- _Description of the task_
Here is the task for the records below: repeat exactly the lines from the one with "Cu -2.907 10.07 8.056" to the one with "C 4.823 2.031 15.465", both included, and nothing else.

- _Dataset entries_
Relaxed structures from a DFT study of these cases:
- tetrakis(dimethylamido)hafnium adsorbed on a full inhibitor layer of benzenethiol (bound by PhSH → C6H5S* + ½ H2; 5.4 per nm²) on bare Cu(111)
- the reaction [C6H5S]* + Hf(NMe2)4 → NMe2* + [C6H5S]Hf(NMe2)3 (Hf(NMe2)4 = tetrakis(dimethylamido)hafnium) at a full inhibitor layer of benzenethiol (bound by PhSH → C6H5S* + ½ H2; 5.4 per nm²) on bare Cu(111)
- tetrakis(dimethylamido)hafnium adsorbed on a full inhibitor layer of benzenethiol (bound by PhSH → C6H5S* + ½ H2; 5.4 per nm²), less one molecule per cell, on bare Cu(111)
- the reaction [C6H5S]* + Hf(NMe2)4 → NMe2* + [C6H5S]Hf(NMe2)3 (Hf(NMe2)4 = tetrakis(dimethylamido)hafnium) at a full inhibitor layer of benzenethiol (bound by PhSH → C6H5S* + ½ H2; 5.4 per nm²), less one molecule per cell, on bare Cu(111)
- the reaction Hf(NMe2)4 → C8H23HfN4* + H* (by C-H scission; Hf(NMe2)4 = tetrakis(dimethylamido)hafnium) at a full inhibitor layer of benzenethiol (bound by PhSH → C6H5S* + ½ H2; 5.4 per nm²), less one molecule per cell, on bare Cu(111)

They can include metastable forms and reference structures, such as a clean host or a free molecule. Learned potentials proposed many of the starting structures, and made any amorphous part.

A slab (C38Cu108H36NS6), relaxed in r2SCAN+rVV10 with the first 54 atoms held:
189
Lattice="13.0813 0 0 -6.5407 11.3288 0 0 0 32.5" pbc="T T F"
Cu 2.907 0 6
Cu 7.267 0 6
Cu 11.628 0 6
Cu 0.727 1.259 6
Cu 5.087 1.259 6
Cu 9.448 1.259 6
Cu -1.454 2.518 6
Cu 2.907 2.518 6
Cu 7.267 2.518 6
Cu 0.727 3.776 6
Cu 5.087 3.776 6
Cu 9.448 3.776 6
Cu -1.454 5.035 6
Cu 2.907 5.035 6
Cu 7.267 5.035 6
Cu -3.634 6.294 6
Cu 0.727 6.294 6
Cu 5.087 6.294 6
Cu -1.454 7.553 6
Cu 2.907 7.553 6
Cu 7.267 7.553 6
Cu -3.634 8.811 6
Cu 0.727 8.811 6
Cu 5.087 8.811 6
Cu -5.814 10.07 6
Cu -1.453 10.07 6
Cu 2.907 10.07 6
Cu 1.454 0 8.056
Cu 5.814 0 8.056
Cu 10.174 0 8.056
Cu -0.727 1.259 8.056
Cu 3.634 1.259 8.056
Cu 7.994 1.259 8.056
Cu 1.454 2.518 8.056
Cu 5.814 2.518 8.056
Cu 10.174 2.518 8.056
Cu -0.727 3.776 8.056
Cu 3.634 3.776 8.056
Cu 7.994 3.776 8.056
Cu -2.907 5.035 8.056
Cu 1.454 5.035 8.056
Cu 5.814 5.035 8.056
Cu -0.727 6.294 8.056
Cu 3.634 6.294 8.056
Cu 7.994 6.294 8.056
Cu -2.907 7.553 8.056
Cu 1.454 7.553 8.056
Cu 5.814 7.553 8.056
Cu -5.087 8.811 8.056
Cu -0.727 8.811 8.056
Cu 3.634 8.811 8.056
Cu -2.907 10.07 8.056
Cu 1.454 10.07 8.056
Cu 5.814 10.07 8.056
Cu 0.003 5.029 10.048
Cu 2.16 1.24 10.079
Cu 6.513 1.254 10.112
Cu 10.92 1.259 10.101
Cu 0.01 2.487 10.099
Cu 4.328 2.509 10.107
Cu 8.7 2.524 10.101
Cu 2.175 3.74 10.09
Cu 6.528 3.768 10.12
Cu 10.894 3.759 10.116
Cu 4.357 5.029 10.123
Cu 8.717 5.018 10.1
Cu -2.17 6.3 10.093
Cu 2.179 6.294 10.104
Cu 6.538 6.273 10.117
Cu 8.712 7.544 10.11
Cu 4.351 7.556 10.106
Cu -2.176 8.79 10.119
Cu 2.169 8.809 10.114
Cu 6.518 8.793 10.119
Cu -4.368 10.049 10.097
Cu -0.015 10.053 10.108
Cu -6.538 11.324 10.054
Cu -2.207 11.319 10.135
Cu 2.182 11.32 10.081
Cu -0.001 7.559 10.152
Cu 4.363 10.077 10.15
Cu 7.268 0.01 12.094
Cu 9.489 1.26 12.078
Cu 7.254 2.434 12.148
Cu 2.725 2.455 12.145
Cu 0.709 3.802 12.064
Cu -1.432 5.034 12.09
Cu 2.856 4.996 12.132
Cu -3.595 6.276 12.091
Cu 2.879 7.495 12.147
Cu 7.338 7.529 12.145
Cu -3.691 8.81 12.147
Cu 7.221 10.045 12.105
Cu -3.74 11.327 12.143
Cu 11.681 0.063 12.165
Cu 5.041 1.251 12.176
Cu -1.398 2.529 12.155
Cu 5.105 3.804 12.151
Cu 9.547 3.775 12.196
Cu 7.287 5.055 12.175
Cu 0.724 6.261 12.169
Cu 5.02 6.25 12.156
Cu 0.701 8.836 12.207
Cu 5.025 8.859 12.186
Cu -1.444 10.136 12.156
Cu 2.915 10.123 12.174
Cu -1.411 7.475 12.255
S 0.622 0.688 13.257
S 5.841 7.473 13.836
S -2.209 8.867 13.847
S 4.275 2.567 13.858
S 8.073 3.796 13.889
Cu -0.069 4.85 14.011
S 2.19 8.997 13.994
H 9.143 0.573 14.43
H 5.966 0.345 14.769
H -3.262 5.977 14.802
H 5.497 10.307 14.94
C 0.562 0.41 15.014
H 3.606 6.124 15.112
H 11.251 2.976 15.218
C 9.162 0.063 15.391
H 2.137 1.823 15.376
C 2.433 10.011 15.448
C 4.823 2.031 15.465
C 8.418 4.488 15.493
C 5.495 7.067 15.531
C 5.64 0.916 15.633
H -0.122 7.867 15.554
C -2.019 8.877 15.61
C 6.18 10.86 15.577
N -0.352 4.366 15.733
C 9.323 5.534 15.661
C 1.441 1.127 15.826
C 4.311 6.419 15.883
H -3.89 9.893 15.939
C -1.28 3.325 16.097
H 7.345 7.925 16.212
C -0.881 8.313 16.187
H 7.103 3.084 16.449
H 3.765 3.636 16.417
C -3.016 9.449 16.402
H 9.514 1.857 16.498
H -0.772 2.459 16.547
C 6.421 7.441 16.504
C 9.373 0.785 16.557
C 4.396 2.769 16.569
C 7.798 3.899 16.596
H 1.049 5.672 16.56
H 2.323 8.291 16.729
C 2.452 9.365 16.687
H -2.011 3.689 16.837
C 6.028 0.545 16.913
C 0.381 4.86 16.861
C 9.62 5.968 16.946
C 6.137 10.704 16.956
H 0.118 11.004 17.043
H -2.737 6.757 17.083
C 1.4 0.952 17.203
C 4.052 6.175 17.226
H 0.988 4.068 17.338
H 5.411 10.027 17.387
H 3.13 5.678 17.509
H -0.298 5.249 17.64
C -0.747 8.33 17.571
C 0.476 0.079 17.771
C 9.39 0.144 17.79
H 2.095 1.5 17.827
C 4.798 2.394 17.843
C 6.146 7.188 17.84
C -2.867 9.453 17.782
C 8.101 4.348 17.873
C 2.657 10.097 17.85
C 5.613 1.28 18.018
H 0.136 7.896 18.025
C 9.02 5.376 18.052
C 4.959 6.564 18.206
C -1.735 8.896 18.37
H -3.64 9.905 18.392
H 6.869 7.479 18.593
H 9.558 0.716 18.696
H 4.478 2.982 18.696
H 7.615 3.884 18.724
H 2.676 9.581 18.804
H -6.105 11.282 18.847
H 5.926 0.981 19.012
H 9.27 5.721 19.049
H 4.746 6.369 19.251
H -1.622 8.906 19.447

A molecule (C12H23HfN3S), relaxed in r2SCAN+rVV10:
40
C12H23HfN3S
S -1.529 1.508 -1.382
C -1.141 2.194 0.213
C 0.115 2.765 0.464
C 0.411 3.295 1.715
C -0.539 3.279 2.729
C -1.793 2.729 2.482
C -2.093 2.188 1.24
H 0.849 2.796 -0.332
H 1.388 3.729 1.891
H -0.307 3.695 3.701
H -2.543 2.717 3.264
H -3.065 1.749 1.051
Hf -0.129 -0.44 -0.742
C -0.323 -0.573 2.267
N -0.579 -1.295 1.035
C -1.165 -2.594 1.291
H 0.13 0.404 2.069
H -1.249 -0.39 2.831
H 0.362 -1.132 2.92
H -0.511 -3.208 1.926
H -1.326 -3.136 0.358
H -2.132 -2.507 1.808
C -1.813 -2.251 -2.311
N -0.442 -1.786 -2.195
C 0.428 -2.371 -3.19
H -2.45 -1.777 -1.554
H -1.887 -3.339 -2.171
H -2.242 -2.006 -3.291
H 1.446 -2 -3.068
H 0.454 -3.466 -3.104
H 0.092 -2.131 -4.209
C 2.313 0.69 -1.974
N 1.828 0.04 -0.772
C 2.822 0.009 0.276
H 1.529 0.734 -2.738
H 2.634 1.725 -1.779
H 3.169 0.154 -2.406
H 2.432 -0.502 1.158
H 3.729 -0.52 -0.047
H 3.124 1.024 0.575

- _Expected answer_
Cu -2.907 10.07 8.056
Cu 1.454 10.07 8.056
Cu 5.814 10.07 8.056
Cu 0.003 5.029 10.048
Cu 2.16 1.24 10.079
Cu 6.513 1.254 10.112
Cu 10.92 1.259 10.101
Cu 0.01 2.487 10.099
Cu 4.328 2.509 10.107
Cu 8.7 2.524 10.101
Cu 2.175 3.74 10.09
Cu 6.528 3.768 10.12
Cu 10.894 3.759 10.116
Cu 4.357 5.029 10.123
Cu 8.717 5.018 10.1
Cu -2.17 6.3 10.093
Cu 2.179 6.294 10.104
Cu 6.538 6.273 10.117
Cu 8.712 7.544 10.11
Cu 4.351 7.556 10.106
Cu -2.176 8.79 10.119
Cu 2.169 8.809 10.114
Cu 6.518 8.793 10.119
Cu -4.368 10.049 10.097
Cu -0.015 10.053 10.108
Cu -6.538 11.324 10.054
Cu -2.207 11.319 10.135
Cu 2.182 11.32 10.081
Cu -0.001 7.559 10.152
Cu 4.363 10.077 10.15
Cu 7.268 0.01 12.094
Cu 9.489 1.26 12.078
Cu 7.254 2.434 12.148
Cu 2.725 2.455 12.145
Cu 0.709 3.802 12.064
Cu -1.432 5.034 12.09
Cu 2.856 4.996 12.132
Cu -3.595 6.276 12.091
Cu 2.879 7.495 12.147
Cu 7.338 7.529 12.145
Cu -3.691 8.81 12.147
Cu 7.221 10.045 12.105
Cu -3.74 11.327 12.143
Cu 11.681 0.063 12.165
Cu 5.041 1.251 12.176
Cu -1.398 2.529 12.155
Cu 5.105 3.804 12.151
Cu 9.547 3.775 12.196
Cu 7.287 5.055 12.175
Cu 0.724 6.261 12.169
Cu 5.02 6.25 12.156
Cu 0.701 8.836 12.207
Cu 5.025 8.859 12.186
Cu -1.444 10.136 12.156
Cu 2.915 10.123 12.174
Cu -1.411 7.475 12.255
S 0.622 0.688 13.257
S 5.841 7.473 13.836
S -2.209 8.867 13.847
S 4.275 2.567 13.858
S 8.073 3.796 13.889
Cu -0.069 4.85 14.011
S 2.19 8.997 13.994
H 9.143 0.573 14.43
H 5.966 0.345 14.769
H -3.262 5.977 14.802
H 5.497 10.307 14.94
C 0.562 0.41 15.014
H 3.606 6.124 15.112
H 11.251 2.976 15.218
C 9.162 0.063 15.391
H 2.137 1.823 15.376
C 2.433 10.011 15.448
C 4.823 2.031 15.465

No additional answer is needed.